▸ WHAT TO WORK ON
Repeat exactly the lines of the listing below, please, starting with the first and ending with the line containing "C10H10P4O2 [P-1, no."; leave out the rest.
---- DATASET RECORDS
# Values estimated by a neural network for known or invented materials

C10H10P4O2 [P-1, no. 2] by ML-r²SCAN+rVV10 shifted to the HSE06 gap => onset of direct absorption at 1 per μm 4.24 eV
lithium sodium thorium chloride LiNaThCl6 [P-31c, no. 163] by ML-r²SCAN+rVV10 shifted to the HSE06 gap => onset of direct absorption at 1 per μm 6.54 eV
CaTi2Bi2As4O14 [P-1, no. 2] by ML-r²SCAN shifted to the HSE06 gap => onset of direct absorption at 1 per μm 3.88 eV
barium zirconium selenide Ba2ZrSe4 [P21/m, no. 11] by ML-r²SCAN+rVV10 shifted to the HSE06 gap => onset of direct absorption at 1 per μm 3.06 eV
C14H18Cl4 [P21/c, no. 14] by ML-r²SCAN+rVV10 shifted to the HSE06 gap => onset of direct absorption at 1 per μm 5.52 eV
K2PtPo2 [Immm, no. 71] by ML-r²SCAN+rVV10 shifted to the HSE06 gap => onset of direct absorption at 1 per μm 1.94 eV
rubidium mercury lanthanum chloride RbHgLaCl6 [P-31c, no. 163] by ML-r²SCAN+rVV10 shifted to the HSE06 gap => onset of direct absorption at 1 per μm 4.64 eV
potassium rubidium gallium bromide K3Rb2GaBr6 [C2/m, no. 12] by ML-r²SCAN+rVV10 shifted to the HSE06 gap => onset of direct absorption at 1 per μm 4.55 eV
TlCaAsCl6 [P312, no. 149] by ML-r²SCAN+rVV10 shifted to the HSE06 gap => onset of direct absorption at 1 per μm 3.96 eV
C8H5RuClO2S [P21/m, no. 11] by ML-r²SCAN+rVV10 shifted to the HSE06 gap => onset of direct absorption at 1 per μm 3.78 eV
magnesium palladium oxide MgPd3O7 [R-3, no. 148] by ML-r²SCAN+rVV10 shifted to the HSE06 gap => onset of direct absorption at 1 per μm 3.02 eV
Cs4LuScGa2Ge8O24 [P-1, no. 2] by ML-r²SCAN shifted to the HSE06 gap => onset of direct absorption at 1 per μm 5.52 eV
bismuth indium tin bromide BiInSnBr6 [P-31c, no. 163] by ML-r²SCAN shifted to the HSE06 gap with spin–orbit coupling => onset of direct absorption at 1 per μm 1.55 eV
type III KGdP4O12 by ML-r²SCAN shifted to the HSE06 gap => onset of direct absorption at 1 per μm 7.62 eV
Ge(TeO3)2 [P21/c, no. 14] by ML-r²SCAN shifted to the HSE06 gap => onset of direct absorption at 1 per μm 5.55 eV
Ba3Y4Te6W4O33 [P-1] by ML-r²SCAN shifted to the HSE06 gap => onset of direct absorption at 1 per μm 4.52 eV
zirconium tin selenide Zr2SnSe6 [P-31m, no. 162] by ML-r²SCAN+rVV10 shifted to the HSE06 gap => onset of direct absorption at 1 per μm 1.07 eV
ordered KSbTe0.5S1.5 [P1, no. 1] by ML-r²SCAN+rVV10 shifted to the HSE06 gap => onset of direct absorption at 1 per μm 1.91 eV
potassium platinum indium sulfide K3PtIn3S8 [R-3m, no. 166] by ML-r²SCAN shifted to the HSE06 gap => onset of direct absorption at 1 per μm 2.90 eV
zinc molybdenum oxide ZnMo6O16 [P2/m, no. 10] by ML-r²SCAN+U shifted to the HSE06 gap => onset of direct absorption at 1 per μm 1.46 eV
Ho2Cu2Hg3I2O16 [P21/c] by ML-r²SCAN shifted to the HSE06 gap => onset of direct absorption at 1 per μm 2.59 eV
silver bismuth tungstate [P-3m1, no. 164] by ML-r²SCAN shifted to the HSE06 gap => onset of direct absorption at 1 per μm 4.82 eV
Sc3BeCrS7 [P63] by ML-r²SCAN shifted to the HSE06 gap => onset of direct absorption at 1 per μm 2.07 eV
ordered Cs1.5K1.5Rb2AgSb2 [P-1, no. 2] by ML-r²SCAN+rVV10 shifted to the HSE06 gap => onset of direct absorption at 1 per μm 1.81 eV
Ce2(SeO3)3 [Pnma, no. 62] by ML-r²SCAN+U shifted to the HSE06 gap => onset of direct absorption at 1 per μm 4.24 eV
C18H18ClCuO [Cc, no. 9] by ML-r²SCAN+rVV10 shifted to the HSE06 gap => onset of direct absorption at 1 per μm 3.50 eV
Hf3Po4S2Br6 [P-1, no. 2] by ML-r²SCAN+rVV10 shifted to the HSE06 gap => onset of direct absorption at 1 per μm 1.38 eV
zirconium(IV) carbonate [P21/c, no. 14] by ML-r²SCAN shifted to the HSE06 gap => onset of direct absorption at 1 per μm 5.55 eV
cesium barium niobium chloride Cs2BaNb6Cl18 [P-1, no. 2] by ML-r²SCAN shifted to the HSE06 gap => onset of direct absorption at 1 per μm 1.50 eV
nickel magnesium calcium oxide Ni2MgCaO6 [P21/c, no. 14] by ML-r²SCAN shifted to the HSE06 gap => onset of direct absorption at 1 per μm 2.57 eV
La2Si3O9 [P63/m, no. 176] by ML-r²SCAN shifted to the HSE06 gap => onset of direct absorption at 1 per μm 6.73 eV
rubidium mercury bromide Rb3Hg2Br5 [C2/m, no. 12] by ML-r²SCAN+rVV10 shifted to the HSE06 gap => onset of direct absorption at 1 per μm 3.40 eV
--------
▸ WRITTEN REPLY
# Values estimated by a neural network for known or invented materials

C10H10P4O2 [P-1, no. 2] by ML-r²SCAN+rVV10 shifted to the HSE06 gap => onset of direct absorption at 1 per μm 4.24 eV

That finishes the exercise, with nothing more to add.